◆ **DESCRIPTION OF THE TASK**
Take from the listing each line that has the string "Pnma".

::: EXCERPTED RECORDS

Estimates, from a fitted model

ML-estimated band gap [eV]
EuCd₂Ge₀.₁Sb₁.₉ (P3̄m1, No. 164), 0.50
Cd₀.₈Al₀.₅₂₅Ga₁.₅₇₅Ag₀.₁Te₄, 1.57
CaBe₂P₁.₉₄In₀.₀₆, 1.42
Bi₃Te₅, 0.17
Na₂AgN₃ (Fddd, No. 70), 1.97
Li₂Cu₃(SO₃)₄, 2.99
Ca₁₀Ge₁₆B₄.₂Eu₁.₈O₅₁, 4.96
TlYbCe2Te6, 0.41
Cs3Si2Sn2Sb3Te12, 0.88
Sr₅Te₆Hg (C2/m, No. 12), 2.13
In₁.₅Cu₀.₃Se₂.₇, 1.11
Ga₁.₈₅Cu₀.₄Se₂.₆, 1.82
In₀.₈Ga₀.₂As₀.₅₃₃Sb₀.₄₆₇, 0.27
Ga₀.₉Sb₁.₁Se₀.₀₀₃, 0.58
CuAl0.32Ga0.68Te2, 1.47
Zn₀.₃Mn₀.₇Ga₂Se₄, 2.47
CsTaP₀.₂₅Nb₀.₇₅S₆, 1.55
MnIn2HgS5, 1.61
Rb3Tb2DySe6, 2.88
Ca₂CoAg₂(SeO)₂, 1.58
SrYb₄S₇, 1.95
Be0.92Zn0.08Se, 3.93
Cs2Sn3(BiSe5)2, 1.27
Cd₀.₉₂₆Al₀.₀₄₆₂Ga₀.₀₁₉₈Te₁.₀₀₈, 1.56
Na₃Te₀.₅S₀.₅O₄F (Pnma, No. 62), 4.79
Zn₃Te₂Pd₃Pb₃Se₁₀, 0.78
ErVSe2O8, 2.60
Bi₂Se₂.₅₈S₀.₄₂ (R3̄m, No. 166), 0.35
Ba2InSe4, 2.03
NaGa₀.₉₆In₀.₀₄GeS₄, 3.21
ZnSr₅S₆, 3.60
Cu10Zn2Sb4Se13, 0.97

# Values estimated by a neural network for materials that may not exist

According to ML-r2SCAN+rVV10, C10H13Br2N [Fdd2, no. 43] (temperature: 300 K) has an isotopically pure lattice thermal conductivity of 0.92 W/(m K).

At the ML-r2SCAN level, Na2DyReO6 (sodium dysprosium rhenium oxide) [P21/c, no. 14] shows a mean electron effective mass of 0.86 m_e.

At the ML-r2SCAN level, ScNi4O2 (scandium nickel oxide) [P42/mnm, no. 136] shows a formation energy of -1.14 eV/atom.

At the ML model of a dielectric-dependent hybrid + SOC level, β-Al1.25In0.25Ga0.5O3/β-Al1.5In0.5O3 on β-Al0.5Ga1.5O3(010) (remark: this method failed a lab check) shows a hole barrier from the first layer into the second of 0.09 eV.

According to ML-r2SCAN with HSE06's shift, amorphous (SiO2)0.83(Al2O3)0.123(Y2O3)0.047 (remark: a learned potential made the glass; this method failed a lab check) has an estimated Tauc gap of 6.69 eV.

According to ML-HSE06, BaY2Zn3In2O10 [Cmm2, no. 35] has an estimated band gap of 3.16 eV.

According to ML-r2SCAN, In8Ni3PdPt intermetallic [Amm2, no. 38] has a plasma frequency of 5.22 eV.

At the ML-r2SCAN with hybrid band edges level, a 4H-SiC channel with an amorphous AlInO3 dielectric (remark: a learned potential made the glass; this method failed a lab check) shows an electron barrier of -1.37 eV.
crystal & symmetry & system & functional & total energy change on exchanging the positions of two nearby atoms [eV] \\
\hline
Mn$_{5}$OAs$_{4}$ & Immm, no. 71 & interchange of one As atom and one O atom, charge: 0 & ML-DFT (r2SCAN) & 1.67 \\
orthorhombic perovskite TmLaO$_{3}$ & - & interchange of one La atom and one Tm atom, charge: 0 & ML-DFT (r2SCAN) & 1.62 \\
ScGe2 & Cmcm & Ge and Sc on each other's sites, charge: 0 & ML-DFT (r2SCAN) & 2.79 \\
Sn$_{3}$Pd$_{5}$La & Cmcm, no. 63 & interchange of one La atom and one Sn atom, charge: 0 & ML-DFT (r2SCAN) & 1.62 \\
FeIn$_{6}$Cr$_{2}$N & P4, no. 75 & interchange of one Cr atom and one In atom, charge: 0 & ML-DFT (r2SCAN) & 1.81 \\
AuCu$_{2}$GaIn$_{2}$YCa & P4/nmm, no. 129 & interchange of one Y atom and one Au atom, charge: 0 & ML-DFT (r2SCAN) & 2.41 \\
PdGeO$_{4}$ & P2/m, no. 10 & interchange of one O atom and one Pd atom, charge: 0 & ML-DFT (r2SCAN) & 8.20 \\
Bi2Cu(SO4)2(TeO3)2 & P-1 & Te and Bi on each other's sites, charge: 0 & ML-DFT (r2SCAN) & 1.23 \\
MgSc$_{2}$B$_{6}$ & R$\bar{3}$m, no. 166 & interchange of one Sc atom and one Mg atom, charge: 0 & ML-DFT (r2SCAN) & 0.25 \\
Be$_{4}$HgSe$_{5}$ & R3m, no. 160 & interchange of one Be atom and one Hg atom, charge: 0 & ML-r2SCAN+rVV10 & -0.32 \\
PtVMgHfC & P$\bar{3}$m1, no. 164 & interchange of one Mg atom and one C atom, charge: 0 & ML-DFT (r2SCAN) & 4.54 \\
AsAl & F-43m & Al and As on each other's sites, charge: 0 & ML-DFT (r2SCAN) & 4.82 \\
CaTi(PO4)2 & P-1, triclinic & (Ca_Ti + Ti_Ca) defect complex, charge: 0 & ML-DFT (r2SCAN) & 2.93 \\
Mg2Au4ZnSn & R-3m & Au and Sn on each other's sites, charge: 0 & ML-DFT (r2SCAN) & 0.18 \\
PtCdS$_{3}$ & Pnma, no. 62 & interchange of one Cd atom and one Pt atom, charge: 0 & ML-DFT (r2SCAN) & 1.84 \\
ordered Mg$_{0.5}$Zn$_{0.5}$Te & P$\bar{4}$m2, no. 115 & interchange of one Mg atom and one Zn atom, charge: 0 & ML-DFT (r2SCAN) & -0.08 \\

::::::

◆ **RESPONSE BOX**
Na₃Te₀.₅S₀.₅O₄F (Pnma, No. 62), 4.79
PtCdS$_{3}$ & Pnma, no. 62 & interchange of one Cd atom and one Pt atom, charge: 0 & ML-DFT (r2SCAN) & 1.84 \\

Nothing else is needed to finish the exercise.